-- Task instructions --
In the records below, find the line containing "N 5.701 7.996 6.048" and the line containing "B 6.764 4.57 6.402"; please repeat exactly the lines from one to the other, both included, and nothing more.

Saved data entries
╔══

Relaxed structures: amorphous C56B26Si10N8 at 3.048 g/cm³

A learned potential made each cell by melting and quenching, and DFT then relaxed it at 0 K.

A cell of the glass, at a fixed density (26 B, 56 C, 8 N and 10 Si atoms), relaxed in r2SCAN+rVV10:
100
Lattice="9.0189 0 0 0 9.0189 0 0 0 9.0189" pbc="T T T"
C 8.411 3.52 0.022
C 1.665 6.948 0.012
C 2.685 8.112 0.087
C 5.758 5.727 0.233
C 8.21 1.319 0.447
Si 3.844 2.548 0.394
N 2.616 3.838 0.354
C 4.325 6.235 0.41
B 5.182 8.311 0.389
B 6.939 6.693 0.492
C 6.938 0.908 0.668
C 5.491 3.158 0.87
Si 8.467 4.984 1.044
C 8.696 2.487 1.155
B 1.743 6.337 1.447
B 6.199 1.983 1.596
B 5.853 4.668 1.624
B 2.353 8.242 1.622
N 3.177 1.689 1.701
Si 1.397 1.778 1.81
C 7.275 7.439 1.75
N 0.921 5.283 1.873
C 4.235 6.661 1.896
C 5 8.145 1.988
Si 2.221 4.258 2.22
C 1.289 0.107 2.323
C 7.666 2.864 2.313
C 7.352 4.355 2.381
C 2.841 6.955 2.377
Si 8.772 8.227 2.425
C 4.881 5.504 2.623
C 6.353 8.101 2.638
Si 4.226 0.67 2.672
C 6.905 1.86 3.099
C 5.445 1.969 3.168
N 1.465 2.863 3.219
B 7.293 0.355 3.26
B 3.855 4.431 3.301
C 4.568 3.062 3.847
B 7.665 4.922 3.832
C 2.579 6.765 3.857
B 1.69 0.17 4.018
C 0.103 7.42 4.002
N 3.227 0.682 4.141
Si 2.884 2.438 4.21
B 4.966 5.742 4.169
B 0.368 2.613 4.296
B 6.544 8.112 4.252
B 2.714 5.269 4.375
C 1.52 7.679 4.447
C 8.099 8.599 4.425
C 8.566 6.205 4.517
B 7.121 6.52 4.627
C 8.599 3.796 4.847
C 3.795 6.573 4.779
C 6.281 5.298 4.93
C 0.679 1.217 4.971
C 4.086 0.295 5.326
C 4.877 3.101 5.296
B 7.094 3.913 5.269
B 0.341 5.09 5.284
C 5.411 8.559 5.26
C 8.587 0.356 5.603
C 6.183 2.823 5.691
C 1.872 5.068 5.703
C 2.286 2.655 5.952
B 1.356 7.474 5.962
C 3.479 6.772 6.191
C 1.423 1.502 6.346
B 3.239 8.527 6.307
C 8.36 4.26 6.401
C 5.522 7.874 6.44
B 3.995 3.637 6.468
C 2.149 3.892 6.566
C 2.131 6.268 6.59
C 0.442 8.466 6.603
B 7.401 0.847 6.666
Si 4.592 1.586 6.725
Si 7.037 5.682 6.729
C 1.866 0.149 6.801
C 6.385 2.036 6.925
N 6.77 7.418 6.909
C 4.248 7.592 7.151
C 0.445 1.897 7.436
B 8.92 3.344 7.582
C 4.467 4.504 7.583
C 7.29 8.561 7.656
C 5.832 4.953 7.917
C 8.795 8.51 7.93
C 2.009 5.849 8.035
B 2.65 0.273 8.13
B 1.886 4.34 8.114
N 3.678 1.34 8.165
C 8.979 0.935 8.326
Si 6.575 3.287 8.414
B 3.46 5.107 8.67
B 0.191 7.24 8.692
C 4.078 7.553 8.67
N 8.201 6.237 8.867
C 6.519 8.798 8.92

A cell of the glass, at a fixed density (26 B, 56 C, 8 N and 10 Si atoms), relaxed in r2SCAN+rVV10:
100
Lattice="9.0189 0 0 0 9.0189 0 0 0 9.0189" pbc="T T T"
B 4.43 3.912 0.007
C 4.216 5.546 0.183
Si 2.49 6.191 0.35
B 7.909 6.58 0.388
B 0.188 3.613 0.476
B 5.58 7.644 0.466
C 1.73 3.699 0.707
Si 8.401 8.679 0.904
C 6.901 4.115 1.008
Si 1.939 1.082 1.134
Si 4.716 1.209 1.086
B 7.257 1.836 1.089
C 3.985 2.891 1.129
C 1.011 5.025 1.05
C 8.024 3.172 1.423
B 5.037 5.714 1.628
C 2.381 2.811 1.663
N 3.371 0.413 1.772
N 6.36 4.901 1.901
C 7.863 7.15 1.905
N 0.702 0.167 2.006
N 6.174 1.534 2.011
C 2.441 7.036 1.99
C 5.424 7.406 2.018
B 1.216 7.826 2.27
B 4.171 3.585 2.482
C 0.769 5.424 2.515
Si 3.781 7.998 2.535
C 0.061 6.824 2.701
C 6.671 7.527 2.658
C 4.02 5.11 2.755
C 8.405 3.225 2.93
B 2.404 5.762 2.946
B 6.038 2.381 3.22
C 1.913 2.743 3.189
C 8.733 4.671 3.29
B 6.978 4.765 3.297
B 0.303 0.711 3.478
C 0.402 2.318 3.466
C 4.633 2.754 3.746
C 7.169 3.131 3.785
C 2.573 1.628 3.935
C 0.206 7.42 3.997
C 3.938 1.512 4.106
C 6.915 7.936 4.062
C 4.647 5.331 4.19
N 3.646 7.976 4.335
C 8.335 8.617 4.283
B 4.519 0.144 4.546
C 1.594 0.823 4.537
Si 2.428 4.061 4.531
C 6.141 5.421 4.503
N 2.374 5.892 4.513
C 4.231 3.925 4.779
B 3.826 6.479 4.971
C 6.816 6.675 5.04
B 1.222 6.754 4.994
C 5.889 8.664 5.002
Si 8.903 4.503 5.116
B 0.63 2.052 5.153
C 7.332 3.482 5.249
Si 2.245 8.448 5.359
N 1.212 3.401 5.638
C 6.676 0.568 5.724
C 6.264 4.459 5.714
C 8.099 0.166 5.764
N 0.473 5.936 6.016
C 4.882 3.719 6.084
C 5.895 7.449 6.116
B 8.015 6.416 6.185
C 8.653 1.542 6.319
C 6.253 1.634 6.472
B 4.799 2.138 6.487
C 7.435 2.566 6.46
C 4.534 6.911 6.538
C 7.044 5.11 6.831
C 8.172 7.941 6.785
C 3.556 1.219 6.864
B 1.214 3.708 7.099
B 1.632 6.008 7.09
B 3.919 4.446 7.308
C 2.401 4.737 7.291
C 6.782 7.878 7.363
C 7.5 3.768 7.539
Si 3.753 8.422 7.52
B 2.401 1.808 7.63
C 4.72 5.796 7.656
B 8.894 1.356 7.919
C 2.122 7.293 7.891
B 6.394 0.23 8.036
C 8.927 3.974 7.993
C 6.166 5.537 7.974
Si 0.572 8.213 8.024
B 2.558 3.519 8.296
C 1.293 1.025 8.407
C 6.622 6.897 8.56
C 6.356 4.122 8.664
C 7.595 0.973 8.85
C 5.052 8.967 8.812
B 8.999 5.331 8.967

A cell of the glass, at a fixed density (26 B, 56 C, 8 N and 10 Si atoms), relaxed in r2SCAN+rVV10:
100
Lattice="9.0189 0 0 0 9.0189 0 0 0 9.0189" pbc="T T T"
C 2.296 7.84 0.077
C 1.599 6.459 0.224
Si 8.775 6.806 0.223
B 0.178 0.582 0.385
C 3.734 3.512 0.357
C 5.239 3.413 0.627
C 0.536 4.052 0.89
B 5.587 1.915 0.978
B 4.347 8.855 0.991
C 6.875 1.106 1.107
C 8.289 3.594 1.053
C 5.003 6.39 1.06
Si 7.028 8.362 1.155
B 2.94 1.919 1.349
C 2.94 8.253 1.327
N 5.379 7.716 1.495
C 4.419 1.259 1.64
B 2.942 4.205 1.64
C 1.545 5.994 1.586
C 0.627 0.951 1.82
N 7.977 6.971 1.794
C 1.429 4.555 1.896
C 5.807 3.906 1.988
C 1.68 1.724 2.204
C 5.242 5.384 2.182
B 7.477 3.616 2.412
C 3.929 4.864 2.562
C 2.645 7.854 2.617
C 1.441 6.888 2.742
B 7.254 0.923 2.795
B 8.994 7.718 2.863
C 8.921 0.331 2.954
B 4.358 1.866 2.984
B 7.598 6.094 3.02
B 5.424 7.563 3.079
C 5.518 2.985 3.277
C 8.2 4.688 3.32
C 6.009 6.083 3.279
C 6.975 2.351 3.389
B 0.796 4.478 3.397
C 3.854 7.598 3.641
C 1.748 1.856 3.681
C 6.302 8.904 3.66
C 3.801 4.432 3.884
C 3.224 1.33 3.954
C 1.411 5.93 3.969
B 2.772 8.788 3.959
N 8.312 7.022 4.098
C 0.711 0.821 4.304
C 1.361 3.215 4.277
C 5.083 3.968 4.439
Si 3.15 6.106 4.463
C 5.976 5.272 4.607
Si 4.845 0.018 4.735
B 7.689 2.402 4.702
B 2.668 3.83 4.691
B 7.424 4.696 4.797
C 1.556 8.718 4.944
C 0.41 6.359 4.963
Si 7.242 8.085 4.97
C 3.952 1.477 5.326
C 8.901 1.588 5.319
C 0.793 2.802 5.645
B 4.388 3.03 5.664
C 7.479 3.512 5.78
C 8.717 5.328 5.81
B 0.755 7.663 5.774
N 5.701 7.996 6.048
Si 5.387 6.19 6.143
C 2.948 3.675 6.232
C 3.601 6.143 6.191
C 8.843 3.83 6.314
N 8.349 8.04 6.364
C 1.964 8.377 6.506
B 3.052 1.434 6.552
C 1.96 2.577 6.573
Si 6.07 2.675 6.582
B 3.054 7.372 6.846
Si 8.437 0.69 6.945
B 2.776 5.043 6.89
Si 8.003 6.316 7.177
C 6.679 1.111 7.429
B 5.629 8.956 7.373
N 6.379 5.804 7.512
C 8.875 3.725 7.779
B 1.943 0.099 7.945
C 3.361 0.995 7.99
B 1.577 2.461 8.061
N 0.714 1.156 8.167
Si 6.231 4.198 8.245
C 1.944 5.229 8.237
C 3.6 7.488 8.297
C 4.398 8.839 8.353
C 0.94 4.158 8.544
C 7.818 3.288 8.706
B 7.128 1.806 8.797
B 3.393 4.933 8.806
C 2.936 2.219 8.884
C 4.181 6.252 9.009
N 8.37 8.447 9.006

A cell of the glass, at a fixed density (26 B, 56 C, 8 N and 10 Si atoms), relaxed in r2SCAN+rVV10:
100
Lattice="9.0189 0 0 0 9.0189 0 0 0 9.0189" pbc="T T T"
C 2.149 7.229 0.126
C 2.477 4.818 0.183
Si 2.087 0.971 0.33
N 5.705 6.022 0.314
C 8.201 8.691 0.412
C 7.879 0.953 0.513
B 0.392 3.18 0.547
C 6.97 3.714 0.535
C 3.065 6.143 0.524
B 4.566 8.654 0.484
C 3.868 0.939 0.711
B 3.147 3.463 0.839
B 5.782 4.585 0.788
N 8.432 6.2 0.86
C 1.857 8.271 1.032
B 1.589 4.259 1.223
C 1.809 2.609 1.306
C 8.066 3.208 1.402
Si 0.131 7.657 1.502
C 4.494 3.938 1.555
B 5.831 6.763 1.65
C 4.644 1.527 1.734
C 7.781 1.725 1.657
C 5.127 8.097 1.813
B 7.966 5.731 2.131
C 3.37 6.179 2.057
B 6.36 1.671 2.24
C 5.063 2.747 2.192
B 2.713 8.559 2.263
C 5.44 0.387 2.499
C 1.212 5.03 2.466
C 4.147 5.016 2.462
C 6.532 5.866 2.62
C 3.886 7.537 2.59
C 8.209 3.675 2.847
C 2.172 5.844 2.955
B 8.018 1.422 3.147
Si 1.635 2.196 3.098
C 8.924 4.967 3.07
C 2.349 0.534 3.447
B 6.008 2.631 3.556
C 8.916 2.553 3.607
C 6.088 4.966 3.554
B 6.321 8.702 3.587
C 6.976 3.824 3.811
C 4.62 4.912 3.802
Si 0.07 7.976 3.838
Si 4.15 0.827 3.878
C 7.7 0.152 3.963
C 4.069 7.664 4.074
N 2.41 3.216 4.22
C 2.257 6.029 4.396
C 8.676 5.198 4.524
C 5.295 8.112 4.522
C 4.869 2.318 4.584
B 3.824 3.543 4.616
C 1.649 8.697 4.597
B 3.605 5.373 4.834
C 8.643 6.583 4.926
B 2.724 7.463 4.896
C 8.949 2.973 5.067
C 7.782 4.086 5.099
B 1.405 3.581 5.171
B 0.964 5.742 5.251
B 7.59 0.815 5.355
C 8.658 1.766 5.949
C 5.634 8.269 5.943
C 3.508 4.461 6.096
C 6.456 7.038 6.146
C 7.958 7.05 6.064
Si 0.788 0.33 6.217
C 5.774 5.881 6.195
C 6.406 0.484 6.3
Si 5.28 2.019 6.273
C 2.076 4.185 6.413
B 6.764 4.57 6.402
N 3.031 7.253 6.421
B 4.236 5.857 6.664
N 3.829 1.186 6.774
C 1.179 5.313 6.794
Si 4.097 8.508 6.908
C 8.795 7.868 6.963
B 2.585 1.713 7.185
C 5.75 3.467 7.229
B 8.528 2.205 7.416
B 4.313 4.107 7.418
N 7.755 5.241 7.413
Si 1.525 6.958 7.397
C 2.003 3.134 7.492
B 0.024 4.622 7.473
C 7.018 0.353 7.568
N 1.706 0.637 7.676
C 0.52 3.204 8.024
C 7.762 8.187 8.117
C 7.349 1.505 8.298
B 6.614 2.919 8.369
C 3.097 3.782 8.367
N 4.524 7.889 8.38
B 4.418 6.389 8.555
Si 7.301 6.387 8.566

A cell of the glass, at a fixed density (26 B, 56 C, 8 N and 10 Si atoms), relaxed in r2SCAN+rVV10:
100
Lattice="9.0189 0 0 0 9.0189 0 0 0 9.0189" pbc="T T T"
C 8.793 5.832 0.143
Si 7.176 0.26 0.174
C 6.189 3.984 0.153
B 4.417 8.439 0.242
B 3.733 6.043 0.347
C 3.88 2.69 0.588
C 1.304 3.877 0.635
C 5.444 0.53 0.667
C 1.17 5.339 0.68
C 0.906 0.776 0.755
C 2.37 0.731 0.867
B 0.172 8.346 0.91
B 0.041 3.058 0.998
C 4.895 3.752 1.051
N 4.037 4.956 1.245
B 7.338 4.166 1.344
C 7.875 5.688 1.384
C 6.783 6.752 1.4
C 3.039 1.859 1.634
C 0.336 1.757 1.781
B 7.572 8.069 1.847
B 1.658 2.675 1.983
B 1.133 6.06 2.158
C 0.036 7.656 2.361
Si 5.427 0.916 2.452
B 5.496 3.611 2.498
Si 3.076 4.717 2.64
C 8.689 6.113 2.561
B 5.979 7.264 2.608
C 7.063 3.666 2.791
C 3.646 1.195 3.031
N 1.861 3.581 3.047
Si 8.166 1.061 3.075
B 3.239 7.454 3.072
C 6.623 8.65 3.13
C 2.784 8.96 3.145
C 6.541 2.275 3.173
C 2.263 6.233 3.155
C 4.708 6.826 3.297
N 4.466 4.067 3.493
C 0.285 8.542 3.543
C 1.512 0.289 3.628
C 8.339 5.67 3.848
C 7.53 4.461 3.996
B 4.907 5.387 4.141
B 2.035 2.861 4.324
C 3.521 1.987 4.477
C 1.2 1.515 4.561
B 4.488 3.114 4.618
B 6.206 2.126 4.744
B 6.88 8.429 4.729
N 8.746 1.74 4.767
C 6.266 4.858 4.818
Si 1.882 5.841 4.926
B 8.619 7.909 4.89
C 8.819 6.269 5.045
Si 4.489 7.408 5.009
Si 8.668 3.549 5.273
N 1.448 3.998 5.308
C 5.827 3.464 5.437
N 3.837 5.665 5.407
C 6.421 0.855 5.602
C 1.784 0.739 5.675
B 7.964 0.681 5.699
C 3.213 1.093 5.728
C 6.161 7.254 5.748
B 1.197 8.327 5.671
N 2.087 7.243 5.861
C 6.533 5.776 5.978
C 4.1 8.906 5.989
B 8.038 5.77 6.392
C 8.839 8.621 6.453
C 5.402 0.346 6.656
B 3.022 7.993 6.712
C 5.834 3.677 6.848
B 4.081 5.273 6.826
C 6.113 8.093 6.898
C 3.265 1.928 7.034
B 1.118 0.365 7.111
Si 1.477 3.945 7.069
C 5.686 5.129 7.08
C 8.599 3.977 7.179
B 8.314 7.722 7.588
C 2.089 2.335 7.762
C 2.836 4.928 7.813
C 8.017 5.259 7.92
C 2.245 8.36 7.923
C 6.146 2.943 8.009
C 6.879 7.838 8.026
C 0.861 1.498 8.139
Si 4.819 1.626 8.17
Si 8.106 2.359 8.274
C 6.449 5.274 8.353
C 1.586 7.205 8.445
C 0.204 7.227 8.748
B 2.619 3.466 8.788
C 2.252 6.003 8.865
B 6.127 6.7 8.997
N 4.658 7.063 8.959
C 3.024 8.962 9.007

A cell of the glass, at a fixed density (26 B, 56 C, 8 N and 10 Si atoms), relaxed in r2SCAN+rVV10:
100
Lattice="9.0189 0 0 0 9.0189 0 0 0 9.0189" pbc="T T T"
C 5.1 4.828 0.015
C 7.763 3.836 0.075
C 7.656 0.007 0.362
Si 0.438 3.615 0.45
C 6.128 7.214 0.354
C 7.523 7.703 0.597
B 4.527 2.34 0.689
B 7.44 5.293 0.73
C 8.453 6.633 0.691
C 5.364 3.648 0.789
C 3.917 8.86 0.847
C 5.094 0.944 0.87
C 3.035 2.632 0.902
C 2.39 0.12 1.009
C 0.671 1.812 0.995
C 2.07 1.547 1.069
B 6.833 3.374 1.128
C 5.404 7.113 1.594
B 2.558 4.019 1.672
C 1.169 4.693 1.7
B 4.276 3.615 1.939
C 4.234 7.83 1.856
Si 0.701 6.436 2.01
Si 6.376 0.993 2.263
B 8.983 2.214 2.281
C 7.421 2.564 2.324
C 6.783 5.276 2.278
B 1.881 8.15 2.287
C 5.773 6.185 2.508
C 3.138 7.242 2.59
B 3.298 4.433 3.005
N 7.383 8.816 2.97
B 1.502 4.033 3.149
C 4.515 3.508 3.436
C 3.481 5.996 3.353
B 8.6 0.212 3.525
N 3.099 1.29 3.513
C 1.05 8.796 3.539
C 0.806 2.568 3.567
C 7.471 3.26 3.602
C 6.891 4.577 3.611
Si 3.958 8.846 3.643
N 5.395 0.984 3.733
B 1.712 1.273 3.731
C 4.958 5.983 3.713
C 0.308 6.38 3.889
B 4.291 2.071 4.046
C 5.374 4.549 4.117
C 1.311 5.304 4.341
Si 6.68 0.183 4.622
B 8.464 2.638 4.627
C 2.715 5.827 4.642
Si 7.623 6.074 4.565
C 0.654 7.686 4.554
N 8.241 1.066 4.799
B 5.133 6.907 5.043
N 6.583 7.479 4.977
B 1.135 4.007 5.125
C 3.396 4.614 5.304
C 4.005 8.109 5.259
C 2.533 3.626 5.587
C 4.876 4.492 5.562
B 2.875 7.099 5.599
C 4.254 1.94 5.83
C 8.989 3.431 5.9
C 0.295 7.911 5.871
C 2.909 2.339 5.994
Si 0.307 0.679 6.12
B 4.496 0.409 6.229
B 5.226 3.134 6.211
N 6.155 0.413 6.282
C 5.125 5.784 6.335
C 7.726 5.81 6.373
C 1.876 1.512 6.562
C 8.483 4.606 6.725
C 8.447 7.154 6.843
Si 6.6 7.764 6.84
N 6.382 3.058 7.031
C 2.493 6.559 6.987
B 0.72 2.593 7.068
B 3.834 5.778 7.19
C 6.362 5.89 7.179
Si 1.123 5.298 7.365
C 3.632 0.091 7.492
Si 6.829 1.488 7.461
C 2.343 0.486 7.568
N 8.609 1.401 7.571
B 7.398 3.967 7.627
C 1.506 3.663 8.028
B 0.093 6.883 8.311
B 1.741 7.148 8.358
C 5.631 8.178 8.408
B 3.295 6.742 8.497
C 4.145 8.171 8.492
C 3.805 5.041 8.582
C 1.488 8.847 8.661
B 2.798 3.791 8.757
C 6.231 5.774 8.761
C 6.237 0.495 8.887
B 0.029 0.692 8.952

╚══

-- Exercise output --
N 5.701 7.996 6.048
Si 5.387 6.19 6.143
C 2.948 3.675 6.232
C 3.601 6.143 6.191
C 8.843 3.83 6.314
N 8.349 8.04 6.364
C 1.964 8.377 6.506
B 3.052 1.434 6.552
C 1.96 2.577 6.573
Si 6.07 2.675 6.582
B 3.054 7.372 6.846
Si 8.437 0.69 6.945
B 2.776 5.043 6.89
Si 8.003 6.316 7.177
C 6.679 1.111 7.429
B 5.629 8.956 7.373
N 6.379 5.804 7.512
C 8.875 3.725 7.779
B 1.943 0.099 7.945
C 3.361 0.995 7.99
B 1.577 2.461 8.061
N 0.714 1.156 8.167
Si 6.231 4.198 8.245
C 1.944 5.229 8.237
C 3.6 7.488 8.297
C 4.398 8.839 8.353
C 0.94 4.158 8.544
C 7.818 3.288 8.706
B 7.128 1.806 8.797
B 3.393 4.933 8.806
C 2.936 2.219 8.884
C 4.181 6.252 9.009
N 8.37 8.447 9.006

A cell of the glass, at a fixed density (26 B, 56 C, 8 N and 10 Si atoms), relaxed in r2SCAN+rVV10:
100
Lattice="9.0189 0 0 0 9.0189 0 0 0 9.0189" pbc="T T T"
C 2.149 7.229 0.126
C 2.477 4.818 0.183
Si 2.087 0.971 0.33
N 5.705 6.022 0.314
C 8.201 8.691 0.412
C 7.879 0.953 0.513
B 0.392 3.18 0.547
C 6.97 3.714 0.535
C 3.065 6.143 0.524
B 4.566 8.654 0.484
C 3.868 0.939 0.711
B 3.147 3.463 0.839
B 5.782 4.585 0.788
N 8.432 6.2 0.86
C 1.857 8.271 1.032
B 1.589 4.259 1.223
C 1.809 2.609 1.306
C 8.066 3.208 1.402
Si 0.131 7.657 1.502
C 4.494 3.938 1.555
B 5.831 6.763 1.65
C 4.644 1.527 1.734
C 7.781 1.725 1.657
C 5.127 8.097 1.813
B 7.966 5.731 2.131
C 3.37 6.179 2.057
B 6.36 1.671 2.24
C 5.063 2.747 2.192
B 2.713 8.559 2.263
C 5.44 0.387 2.499
C 1.212 5.03 2.466
C 4.147 5.016 2.462
C 6.532 5.866 2.62
C 3.886 7.537 2.59
C 8.209 3.675 2.847
C 2.172 5.844 2.955
B 8.018 1.422 3.147
Si 1.635 2.196 3.098
C 8.924 4.967 3.07
C 2.349 0.534 3.447
B 6.008 2.631 3.556
C 8.916 2.553 3.607
C 6.088 4.966 3.554
B 6.321 8.702 3.587
C 6.976 3.824 3.811
C 4.62 4.912 3.802
Si 0.07 7.976 3.838
Si 4.15 0.827 3.878
C 7.7 0.152 3.963
C 4.069 7.664 4.074
N 2.41 3.216 4.22
C 2.257 6.029 4.396
C 8.676 5.198 4.524
C 5.295 8.112 4.522
C 4.869 2.318 4.584
B 3.824 3.543 4.616
C 1.649 8.697 4.597
B 3.605 5.373 4.834
C 8.643 6.583 4.926
B 2.724 7.463 4.896
C 8.949 2.973 5.067
C 7.782 4.086 5.099
B 1.405 3.581 5.171
B 0.964 5.742 5.251
B 7.59 0.815 5.355
C 8.658 1.766 5.949
C 5.634 8.269 5.943
C 3.508 4.461 6.096
C 6.456 7.038 6.146
C 7.958 7.05 6.064
Si 0.788 0.33 6.217
C 5.774 5.881 6.195
C 6.406 0.484 6.3
Si 5.28 2.019 6.273
C 2.076 4.185 6.413
B 6.764 4.57 6.402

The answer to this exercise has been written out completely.